Exercise details: Print exactly the lines below between the line holding "13. intermetallic K2CdPb" and the line holding "14. RbNdP4O12 (space", inclusive, and nothing more.
----- Data to examine -----
Calculated properties

1. aluminum ruthenium oxide AlRuO4 (space group P21/c), at 600 K: r2SCAN cubic force at classical thermal amplitudes (% of harmonic) 18, percentage share of four-phonon interactions in the scattering of heat-conducting phonons 6, percentage of κ_lat carried by phonon coherences 5
2. Cu2SiSe3 (space group Cc), mobile electrons: HSE06 + spin-orbit coupling 900 K Seebeck coefficient when doped to 1e+18 carriers per cubic centimeter -462 μV K⁻¹, 900 K Seebeck coefficient when doped to 1e+19 carriers per cubic centimeter -276 μV K⁻¹, 900 K Seebeck coefficient when doped to 1e+20 carriers per cubic centimeter -158 μV K⁻¹, 900 K Seebeck coefficient when doped to 1e+21 carriers per cubic centimeter -87 μV K⁻¹
3. Sr3P4 (space group Fdd2), at 600 K: r2SCAN+rVV10 upper cut-off frequency enclosing 50% of the integrated spectral thermal conductivity κ(ω) 44 1/cm, upper cut-off frequency enclosing 90% of the integrated spectral thermal conductivity κ(ω) 94 1/cm
4. MnSe3O9 (space group Cc): r2SCAN+U and HSE06 high-frequency dielectric constant 2.92, lattice contribution to the permittivity ε_latt 4.75, index of refraction (n) 1.71, birefringence 0.050, reflectance in the transparent region below the gap 0.068, electronic contribution to the polarizability 19.1 Å³ per formula unit
5. InAlO3 (space group P63/mmc): r2SCAN single-axis r.m.s. amplitude of vibration of O at 0 K 5.0 pm, single-axis r.m.s. amplitude of vibration of O at room temperature 6.6 pm, single-axis r.m.s. amplitude of vibration of Al at 0 K 4.2 pm, single-axis r.m.s. amplitude of vibration of Al at room temperature 5.7 pm, single-axis r.m.s. amplitude of vibration of In at 0 K 3.2 pm, single-axis r.m.s. amplitude of vibration of In at room temperature 6.2 pm
6. MgP2O6 (space group C2/c), mobile electrons: r2SCAN + spin-orbit coupling maximum power factor divided by relaxation time at room temperature 3.0 ×10¹⁰ W/(m K² s), maximum power factor divided by relaxation time at 600 K 8.3 ×10¹⁰ W/(m K² s), maximum power factor divided by relaxation time at 900 K 15 ×10¹⁰ W/(m K² s)
7. cubic CsPbCl3: r2SCAN + spin-orbit coupling thermopower S (undoped, T = 600 K) 67 μV K⁻¹, thermopower S (undoped, T = 900 K) 48 μV K⁻¹
8. BiGeF7 (space group P21), at 300 K: r2SCAN upper cut-off frequency enclosing 50% of the integrated spectral thermal conductivity κ(ω) 42 1/cm, upper cut-off frequency enclosing 90% of the integrated spectral thermal conductivity κ(ω) 383 1/cm
9. Te2O5 (space group P21), at 300 K: r2SCAN median mean free path (MFP) of heat-conducting phonons 51 nm, median group velocity of heat-carrying phonons 2.4 km/s, median phonon lifetime (heat-carrying modes) 20 ps
10. Ag2Ga2TeS3 (space group C2): r2SCAN distance between the nearest gallium and sulfur atoms 2.30 Å, distance between the nearest silver and sulfur atoms 2.55 Å, distance between the nearest gallium and tellurium atoms 2.59 Å
11. magnesium zinc palladium fluoride MgZnPdF6 (space group P-31c): r2SCAN 298 K rms displacement ⟨u_c²⟩^(1/2) of fluorine atoms 0.109 Å, 298 K rms displacement ⟨u_⊥c²⟩^(1/2) of fluorine atoms 0.099 Å
12. barium yttrium copper sulfide Ba2YCu5S6 (space group C2/m): r2SCAN root-mean-square displacement of barium atoms along a at 298 K 0.102 Å, square root of the b-axis mean-square displacement of Ba at 298 K 0.086 Å, 298 K rms displacement ⟨u_c²⟩^(1/2) of barium atoms 0.111 Å, root-mean-square displacement of yttrium atoms along a at 298 K 0.088 Å, square root of the b-axis mean-square displacement of Y at 298 K 0.079 Å, 298 K rms displacement ⟨u_c²⟩^(1/2) of yttrium atoms 0.084 Å
13. intermetallic K2CdPb (space group Cmcm), p-type transport: r2SCAN + spin-orbit coupling (remark: The undoped crystal's own electrons and holes change the coefficient by 10 μV/K or more up to 10¹⁸ per cm³ at 300 K, up to 10²⁰ at 600 K and up to 10²⁰ at 900 K, and the second set's often at heavier doping and lower temperature too. Those values, of which some even have their sign reversed, hang on the gap, and on giving electrons and holes the same relaxation time. r2SCAN usually makes a gap too narrow. HSE06 gives these bands a gap of 0.36 eV) 900 K Seebeck coefficient when doped to 1e+18 carriers per cubic centimeter -94 μV K⁻¹, 900 K Seebeck coefficient when doped to 1e+19 carriers per cubic centimeter -82 μV K⁻¹, 900 K Seebeck coefficient when doped to 1e+20 carriers per cubic centimeter 54 μV K⁻¹, 900 K Seebeck coefficient when doped to 1e+21 carriers per cubic centimeter 166 μV K⁻¹
14. RbNdP4O12 (space group C2/c): r2SCAN Rb phonon band center 72 1/cm, Nd phonon band center 142 1/cm, P phonon band center 640 1/cm, O phonon band center 522 1/cm
15. Mn(C4H4N2)2(SeCN)2 (space group C2/m): r2SCAN+rVV10 net magnetization 0.00 μB per atom
16. rubidium zinc bromide Rb3ZnBr5 (space group Pnma): r2SCAN+rVV10 average self-force constant of Rb 25 N/m, average self-force constant of Zn 119 N/m, average self-force constant of Br 51 N/m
-----
Result:
13. intermetallic K2CdPb (space group Cmcm), p-type transport: r2SCAN + spin-orbit coupling (remark: The undoped crystal's own electrons and holes change the coefficient by 10 μV/K or more up to 10¹⁸ per cm³ at 300 K, up to 10²⁰ at 600 K and up to 10²⁰ at 900 K, and the second set's often at heavier doping and lower temperature too. Those values, of which some even have their sign reversed, hang on the gap, and on giving electrons and holes the same relaxation time. r2SCAN usually makes a gap too narrow. HSE06 gives these bands a gap of 0.36 eV) 900 K Seebeck coefficient when doped to 1e+18 carriers per cubic centimeter -94 μV K⁻¹, 900 K Seebeck coefficient when doped to 1e+19 carriers per cubic centimeter -82 μV K⁻¹, 900 K Seebeck coefficient when doped to 1e+20 carriers per cubic centimeter 54 μV K⁻¹, 900 K Seebeck coefficient when doped to 1e+21 carriers per cubic centimeter 166 μV K⁻¹
14. RbNdP4O12 (space group C2/c): r2SCAN Rb phonon band center 72 1/cm, Nd phonon band center 142 1/cm, P phonon band center 640 1/cm, O phonon band center 522 1/cm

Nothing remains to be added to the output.